- GOAL OF THE EXERCISE: Extract each line holding the word "strain" from the entries.

- SOURCE DATA:
Computed values

1. Zr2NbN3 (space group P-3m1): PBEsol+DMFT largest lasting moment of a d shell in the paramagnet 0.083 μB, largest instantaneous moment of a d shell 1.603 μB, mass enhancement of the quasiparticles 1.053
2. CoPd7 (space group I4/mmm): PBEsol+DMFT largest lasting moment of a d shell in the paramagnet 1.935 μB, largest instantaneous moment of a d shell 2.023 μB
3. CrMn2Ni (space group P4/mmm): PBEsol+DMFT largest lasting moment of a d shell in the paramagnet 3.423 μB, largest instantaneous moment of a d shell 3.613 μB
4. TiMoSi2 (space group Pmm2): PBEsol+DMFT largest lasting moment of a d shell in the paramagnet 0.091 μB, largest instantaneous moment of a d shell 1.725 μB, mass enhancement of the quasiparticles 1.103
5. V3S4Se2 (space group P3m1): PBEsol+DMFT largest lasting moment of a d shell in the paramagnet 0.538 μB, largest instantaneous moment of a d shell 1.886 μB, mass enhancement of the quasiparticles 1.509
6. Co3AlNi2 (space group P3m1): PBEsol+DMFT largest lasting moment of a d shell in the paramagnet 0.934 μB, largest instantaneous moment of a d shell 1.664 μB, mass enhancement of the quasiparticles 2.179
7. YNi4Sn (space group Cmmm): PBEsol+DMFT largest lasting moment of a d shell in the paramagnet 0.092 μB, largest instantaneous moment of a d shell 1.006 μB, mass enhancement of the quasiparticles 1.435
8. A15 Ti3Sb: PBEsol+DMFT largest lasting moment of a d shell in the paramagnet 0.329 μB, largest instantaneous moment of a d shell 1.702 μB, mass enhancement of the quasiparticles 1.304
9. HfZrCoNi (space group Amm2), ε_biax = -2% in the (001) plane: PBEsol+DMFT largest lasting moment of a d shell in the paramagnet 0.109 μB, largest instantaneous moment of a d shell 1.425 μB, mass enhancement of the quasiparticles 1.118
10. TaNbW2C3 (space group R3m): PBEsol+DMFT largest lasting moment of a d shell in the paramagnet 0.026 μB, largest instantaneous moment of a d shell 1.687 μB, mass enhancement of the quasiparticles 1.015
11. Sc2NiGa (space group P4/mmm): PBEsol+DMFT largest lasting moment of a d shell in the paramagnet 0.098 μB, largest instantaneous moment of a d shell 1.033 μB, mass enhancement of the quasiparticles 1.137
12. chromium monogermanide (space group P213), (001) biaxial strain, ε∥ = +1.5%, ε⊥ = 0: PBEsol+DMFT largest lasting moment of a d shell in the paramagnet 1.502 μB, largest instantaneous moment of a d shell 2.513 μB, mass enhancement of the quasiparticles 2.981
13. TaNiSi (space group F-43m), under 15 GPa: PBEsol+DMFT largest lasting moment of a d shell in the paramagnet 0.021 μB, largest instantaneous moment of a d shell 1.029 μB, mass enhancement of the quasiparticles 1.050
14. InTiGa2 (space group P4/mmm): PBEsol+DMFT largest lasting moment of a d shell in the paramagnet 0.173 μB, largest instantaneous moment of a d shell 1.658 μB, mass enhancement of the quasiparticles 1.145
15. SrMnCuP2 (space group I-4m2): PBEsol+DMFT (remark: not the ground state) largest lasting moment of a d shell in the paramagnet 2.666 μB, largest instantaneous moment of a d shell 3.044 μB
16. CoMgSb (space group F-43m): PBEsol+DMFT largest lasting moment of a d shell in the paramagnet 0.326 μB, largest instantaneous moment of a d shell 1.350 μB, mass enhancement of the quasiparticles 1.540
17. TiAuAl (space group F-43m): PBEsol+DMFT largest lasting moment of a d shell in the paramagnet 0.070 μB, largest instantaneous moment of a d shell 1.638 μB
18. NaNbS2 (space group P-6m2): PBEsol+DMFT largest lasting moment of a d shell in the paramagnet 0.000 μB, largest instantaneous moment of a d shell 1.657 μB
19. WRuCoNi (space group Pmmm), ε_biax = +1% in the (001) plane: PBEsol+DMFT largest lasting moment of a d shell in the paramagnet 0.418 μB, largest instantaneous moment of a d shell 1.509 μB, mass enhancement of the quasiparticles 1.558
20. PtNiTe4 (space group P2/m): PBEsol+DMFT largest lasting moment of a d shell in the paramagnet 0.039 μB, largest instantaneous moment of a d shell 0.757 μB, mass enhancement of the quasiparticles 1.024
21. Nb4Ru3Mo2 (space group P-3m1): PBEsol+DMFT largest lasting moment of a d shell in the paramagnet 0.168 μB, largest instantaneous moment of a d shell 1.728 μB, mass enhancement of the quasiparticles 1.150
22. TiV2Co6Sn3 (space group Immm): PBEsol+DMFT largest lasting moment of a d shell in the paramagnet 0.708 μB, largest instantaneous moment of a d shell 1.984 μB, mass enhancement of the quasiparticles 2.118
23. LiNbIrIn (space group F-43m): PBEsol+DMFT largest lasting moment of a d shell in the paramagnet 0.000 μB, largest instantaneous moment of a d shell 1.732 μB
24. Fe2O5 (space group C2/m), using the Ru2O5 cell parameters: PBEsol+DMFT largest lasting moment of a d shell in the paramagnet 2.847 μB, largest instantaneous moment of a d shell 3.158 μB
25. Rb2MnI4 (space group I4/mmm), ε_biax = -0.75% in the (001) plane: PBEsol+DMFT largest lasting moment of a d shell in the paramagnet 4.857 μB, largest instantaneous moment of a d shell 4.871 μB
26. MnPbAl2 (space group I4/mmm): PBEsol+DMFT largest lasting moment of a d shell in the paramagnet 3.342 μB, largest instantaneous moment of a d shell 3.514 μB
27. infinite-layer SrCuO2 (space group P4/mmm), +2.25% uniaxial strain along [100], other dimensions held: PBEsol+DMFT largest lasting moment of a d shell in the paramagnet 0.139 μB, largest instantaneous moment of a d shell 0.735 μB, mass enhancement of the quasiparticles 1.490
28. MoMnIrSi (space group Imm2): PBEsol+DMFT largest lasting moment of a d shell in the paramagnet 2.693 μB, largest instantaneous moment of a d shell 3.029 μB
29. V4GeTe8 (space group F-43m): PBEsol+DMFT largest lasting moment of a d shell in the paramagnet 1.223 μB, largest instantaneous moment of a d shell 2.227 μB, mass enhancement of the quasiparticles 2.667
30. FeCoNi4 (space group Pmm2): PBEsol+DMFT largest lasting moment of a d shell in the paramagnet 2.329 μB, largest instantaneous moment of a d shell 2.643 μB
31. WMoO4 (space group Cmmm): PBEsol+DMFT largest lasting moment of a d shell in the paramagnet 0.235 μB, largest instantaneous moment of a d shell 1.688 μB, mass enhancement of the quasiparticles 1.185
32. Y2MnRu3Si4 (space group C222): PBEsol+DMFT largest lasting moment of a d shell in the paramagnet 2.540 μB, largest instantaneous moment of a d shell 2.953 μB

- EXERCISE SOLUTION:
12. chromium monogermanide (space group P213), (001) biaxial strain, ε∥ = +1.5%, ε⊥ = 0: PBEsol+DMFT largest lasting moment of a d shell in the paramagnet 1.502 μB, largest instantaneous moment of a d shell 2.513 μB, mass enhancement of the quasiparticles 2.981
27. infinite-layer SrCuO2 (space group P4/mmm), +2.25% uniaxial strain along [100], other dimensions held: PBEsol+DMFT largest lasting moment of a d shell in the paramagnet 0.139 μB, largest instantaneous moment of a d shell 0.735 μB, mass enhancement of the quasiparticles 1.490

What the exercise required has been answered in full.